| WHAT TO DO |
Go through the records line by line from the top and repeat each one exactly, ending with the line that contains "film 0.23 eV".

Collected data entries:
☆ ☆ ☆ ☆ ☆
Computed values

formula	case	theory	remark	result
low-density amorphous InGaZnO$_{4}$ (4.75 g/cm³)	Ga atom (neighbours O at 1.82, 1.85 and 1.88 Å; H at 1.62 Å; nearest metal Zn at 2.96 Å; 1.62 Å from the defect) at an O vacancy holding two H (charge +2; as one H on metal and a hydroxyl; the missing O was bonded to 2 In, 1 Ga and 1 Zn; nearest metals Zn at 2.0 Å, Ga at 2.1 Å, In at 2.6 Å, In at 2.7 Å and Ga at 3.3 Å)	HSE06 ΔSCF on r2SCAN geometries	not checked against measurements; a learned potential made the glass; without the cell's charged background, about 0.2 eV higher per unit of positive charge	core-electron binding energy shift ΔCEBE of Ga 2p from the Ga mean in the defect-free film 0.23 eV
Ga$_{2}$O$_{3}$ with an amorphous structure	Ga atom (with a share of the trapped electrons; neighbours O at 1.84, 1.90 and 1.96 Å; nearest metal Ga at 2.46 Å; 4.71 Å from the defect) at an O vacancy holding one H (charge -1; as H on metal; the missing O was bonded to 3 Ga; nearest metals Ga at 1.7 Å, Ga at 1.8 Å, Ga at 2.5 Å, Ga at 3.0 Å and Ga at 3.7 Å)	HSE06 ΔSCF on r2SCAN geometries	not checked against measurements; a learned potential made the glass; metals trap two of the electrons, and in HSE06 such forms are almost never as stable as charge +1; without the cell's charged background, about 0.2 eV higher per unit of positive charge	core-electron binding energy shift ΔCEBE of Ga 2p from the Ga mean in the defect-free film -0.47 eV
GaN capped with SiO$_{2}$ on its polar surfaces	Ga atom (bonded to 4 N at 1.90 to 1.93 Å; 1.9 Å from the defect's centre; 1.5 Å into the GaN from the interface at the N face (000-1) of GaN) at an N dangling bond (backed by three Ga) (charge 0; spin moment 1 μB; 1.0 Å into the GaN from the interface at the N face (000-1) of GaN) in a stack	HSE06 ΔSCF	atoms' shifts narrowly missed their lab check; one small model of the interface; the mean of any spin-split line	change in the same atom's Ga 2p binding energy on introducing the defect -0.05 eV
☆ ☆ ☆ ☆ ☆
| TASK ANSWER |
Computed values

formula	case	theory	remark	result
low-density amorphous InGaZnO$_{4}$ (4.75 g/cm³)	Ga atom (neighbours O at 1.82, 1.85 and 1.88 Å; H at 1.62 Å; nearest metal Zn at 2.96 Å; 1.62 Å from the defect) at an O vacancy holding two H (charge +2; as one H on metal and a hydroxyl; the missing O was bonded to 2 In, 1 Ga and 1 Zn; nearest metals Zn at 2.0 Å, Ga at 2.1 Å, In at 2.6 Å, In at 2.7 Å and Ga at 3.3 Å)	HSE06 ΔSCF on r2SCAN geometries	not checked against measurements; a learned potential made the glass; without the cell's charged background, about 0.2 eV higher per unit of positive charge	core-electron binding energy shift ΔCEBE of Ga 2p from the Ga mean in the defect-free film 0.23 eV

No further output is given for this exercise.